■ EXERCISE ■
Below are entries; count the lines containing the string "dependent". The answer is that number alone.

(Saved entries)

1. glassy Fe0.56Sc0.2B0.24: ML-r2SCAN (remark: a learned potential made the glass) material density 5.75 g cm⁻³
2. amorphous Bi59Hf34Al4Si3 oxynitride with 34% N: ML-r2SCAN+rVV10 (remark: a learned potential made the glass) material density 8.61 g cm⁻³
3. Si0.4Al0.3Ba0.3O1.55 glass: ML-r2SCAN+rVV10 (remark: a learned potential made the glass) material density 3.61 g cm⁻³
4. amorphous B67Al33: ML-r2SCAN (remark: a learned potential made the glass) material density 3.81 g cm⁻³
5. Ta0.53B0.24Ge0.23O2.15 glass: ML-r2SCAN+rVV10 (remark: a learned potential made the glass) material density 5.66 g cm⁻³
6. In0.67Si0.22Sn0.11O1.67 glass: ML-r2SCAN+rVV10 (remark: a learned potential made the glass) material density 5.89 g cm⁻³
7. amorphous Fe71Mo13B7Ta9: ML-r2SCAN (remark: a learned potential made the glass) material density 9.18 g cm⁻³
8. Hf0.84W0.1Sn0.06O2.1 glass: ML-r2SCAN+rVV10 (remark: a learned potential made the glass) material density 8.83 g cm⁻³
9. scandium phosphorus oxynitride glass (P/(Sc+P) = 0.15, N/(N+O) = 0.18): ML-r2SCAN+rVV10 (remark: a learned potential made the glass) material density 3.67 g cm⁻³
10. glassy Co0.53Zr0.09Sc0.03B0.35: ML-r2SCAN (remark: a learned potential made the glass) material density 7.37 g cm⁻³
11. B0.39Al0.25La0.23Ta0.13O1.63 glass: ML-r2SCAN+rVV10 (remark: a learned potential made the glass) material density 4.61 g cm⁻³
12. Si0.46B0.33Pb0.21O1.62 glass: ML-r2SCAN+rVV10 (remark: a learned potential made the glass) material density 3.73 g cm⁻³
13. As0.21Sb0.15Te0.3Se0.34 glass: ML-r2SCAN+rVV10 (remark: a learned potential made the glass) material density 5.19 g cm⁻³
14. amorphous Ta59Lu21Al20 oxide: ML-r2SCAN+rVV10 (remark: a learned potential made the glass) material density 7.40 g cm⁻³
15. La0.64In0.04Se0.32 glass: ML-r2SCAN+rVV10 (remark: a learned potential made the glass) material density 6.09 g cm⁻³
16. La0.73Zr0.27O1.64 glass: ML-r2SCAN+rVV10 (remark: a learned potential made the glass) material density 6.04 g cm⁻³
17. Hf0.91Nb0.09O2.04 glass: ML-r2SCAN+rVV10 (remark: a learned potential made the glass) material density 9.06 g cm⁻³
18. amorphous Co67Si25B8: ML-r2SCAN (remark: a learned potential made the glass) material density 7.51 g cm⁻³
19. glassy Co0.58Ni0.31Hf0.11: ML-r2SCAN (remark: a learned potential made the glass) material density 10.10 g cm⁻³
20. Si0.97Sr0.03O1.97 glass: ML-r2SCAN+rVV10 (remark: a learned potential made the glass) material density 2.30 g cm⁻³
21. Ge0.15Te0.27Se0.58 glass: ML-r2SCAN+rVV10 (remark: a learned potential made the glass) material density 4.67 g cm⁻³
22. Sr0.57Y0.33Ge0.1O1.27 glass: ML-r2SCAN+rVV10 (remark: a learned potential made the glass) material density 4.67 g cm⁻³
23. amorphous Hf87Ba13 oxide: ML-r2SCAN+rVV10 (remark: a learned potential made the glass) material density 8.75 g cm⁻³
24. amorphous Mo50Hf50 oxide: ML-r2SCAN+rVV10 (remark: a learned potential made the glass) material density 6.62 g cm⁻³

ML-r²SCAN with hybrid band edges gives a-Ga₂Zr₂O₇ deposited on In₂AsP (remark: a learned potential made the glass; this method failed a lab check) a CBM of Ga₂Zr₂O₇ relative to In₂AsP of 2.22 eV.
Predictions of a model fitted to DFT for materials that may not exist

[an ML model of a dielectric-dependent hybrid + spin-orbit coupling] BaTiO3/Sr0.5Pb0.5Zr0.25Sn0.75O3 interface, coherently strained to (001)-oriented NaNbO3 (remark: this method failed a lab check): conduction band lineup (Sr0.5Pb0.5Zr0.25Sn0.75O3 measured from BaTiO3) = 1.39 eV
[an ML model of a dielectric-dependent hybrid + spin-orbit coupling] La0.5Y0.5Sc0.75Lu0.25O3/K0.5Na0.5SbO3 interface, coherently strained to (001)-oriented NdGaO3 (remark: this method failed a lab check): conduction band lineup (K0.5Na0.5SbO3 measured from La0.5Y0.5Sc0.75Lu0.25O3) = -4.04 eV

Estimates, from a fitted model

compound | ML-estimated Debye temperature [K]
CsHoO2 is 301
BaNiYO4 is 374
Sr2InNi4P5 is 317
LiBi2 is 125
Zr3SiC2 is 595
V0.25Ta0.75 (space group Im-3m, #229) is 256
BiTi is 218
Sr3Sc5Al3Ge6 is 349
KEuSn is 167
Nb2VCu2 is 339
NdSi1.2Cu2Ge0.8 is 384
Fe0.96SbRu0.04 is 315
Tl3SbSe3 is 107
Ti3FeSiNi3W is 435
Sr2Ag5O6 is 258
GdCo3Ru4O12 is 481
Yb2.15Rh4.97Ni0.03B2 (space group P4/mbm) is 276
Ce(Ge3P)4 is 320
IrAu2 is 223
Hf0.79Ta0.21 is 157
Zr5Ge2.31Ru0.69 is 311
LuOs3Sb2 is 255
DyGa4W2 is 337
GdBr3O9 is 255
LiBe3Pt is 454
Pd0.2Rh0.8 is 441
Bi2CuMnO6 (space group P21/c, #14) is 311
Ba3S6NiRh is 250
TiYGe4 is 379
Cu7Cr3S2 is 299
Ir10Ni10Zr40Mn40 is 310
Sr0.95Mn2Ba0.05Sb2 is 235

Approximate values from a learned model for materials that may not exist (not simulated directly).

| Formula | Space group | Theory | Remark | Predicted absorption onset relative to the band gap [eV] |
|---|---|---|---|---|
| monoclinic Cu2 F12 Sb5 | No. 12 | ML-r²SCAN shifted to the HSE06 gap | - | 0.133 |
| tetragonal Cl2 F12 H1 Na1 | No. 140 | ML-r²SCAN shifted to the HSE06 gap | - | 0.116 |
| triclinic C₁₀H₁₂INO₄ | No. 2 | ML-r²SCAN+rVV10 shifted to the HSE06 gap | - | 0.062 |
| triclinic C₁₅H₁₆ClN₃O₄ | No. 2 | ML-r²SCAN+rVV10 shifted to the HSE06 gap | - | 0.046 |
| monoclinic Co4 Mn9 O26 | No. 15 | ML-r²SCAN+U shifted to the HSE06 gap | - | 0.141 |
| orthorhombic Ca1 Cs10 Na1 Sb7 Si2 | No. 62 | ML-r²SCAN+rVV10 shifted to the HSE06 gap | - | 0.165 |
| triclinic C₁₆H₁₆N₆Te₁₂ | No. 2 | ML-r²SCAN+rVV10 shifted to the HSE06 gap | - | 0.104 |
| orthorhombic As2 Ga1 Li1 Zn1 | No. 43 | ML-r²SCAN shifted to the HSE06 gap | - | 0.119 |
| orthorhombic Br3 Cl1 Te1 | No. 31 | ML-r²SCAN+rVV10 shifted to the HSE06 gap | - | 0.166 |
| triclinic Cl10 Fe6 Re1 | No. 1 | ML-r²SCAN+rVV10 shifted to the HSE06 gap | - | 0.084 |
| hexagonal As4 I1 Li1 O6 | No. 191 | ML-r²SCAN+rVV10 shifted to the HSE06 gap | - | 0.558 |
| trigonal Mo2 O1 Se3 | No. 156 | ML-r²SCAN+rVV10 shifted to the HSE06 gap | - | 0.682 |
| Na2TiSeO6 | Imm2 | ML-r²SCAN shifted to the HSE06 gap | - | 0.682 |
| rhombohedral Al3 B4 Er1 O12 | No. 155 | ML-r²SCAN shifted to the HSE06 gap | 4f levels left out | 0.137 |
| triclinic C₆H₅AsN₂Se₂ | No. 2 | ML-r²SCAN+rVV10 shifted to the HSE06 gap | - | 0.122 |
| triclinic Cl5 Fe1 I2 Mn1 Na3 | No. 2 | ML-r²SCAN+U+rVV10 shifted to the HSE06 gap | - | 0.267 |
| Mn2Fe3V(NbO4)6 | R3 | ML-r²SCAN+U shifted to the HSE06 gap | - | 0.065 |
| triclinic Br2 Ca1 I2 Rb2 | No. 1 | ML-r²SCAN+rVV10 shifted to the HSE06 gap | - | 0.100 |
| Ga6O7F5 | Pm | ML-r²SCAN+U shifted to the HSE06 gap | - | 0.334 |
| monoclinic H8 O4 Pb1 Sn12 | No. 15 | ML-r²SCAN+rVV10 shifted to the HSE06 gap | - | 0.308 |
| monoclinic Ag4 F18 Li2 Si3 | No. 5 | ML-r²SCAN shifted to the HSE06 gap | - | 0.907 |
| cubic Cl1 Tl1 | No. 225 | ML-r²SCAN+rVV10 shifted to the HSE06 gap | - | 0.019 |
| triclinic Cl10 Np6 Re1 | No. 1 | ML-r²SCAN+rVV10 shifted to the HSE06 gap | - | 0.082 |
| tetragonal Fe2 Te4 Zn1 | No. 111 | ML-r²SCAN+rVV10 shifted to the HSE06 gap | - | 0.324 |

■ RESULT OF THIS TASK ■
2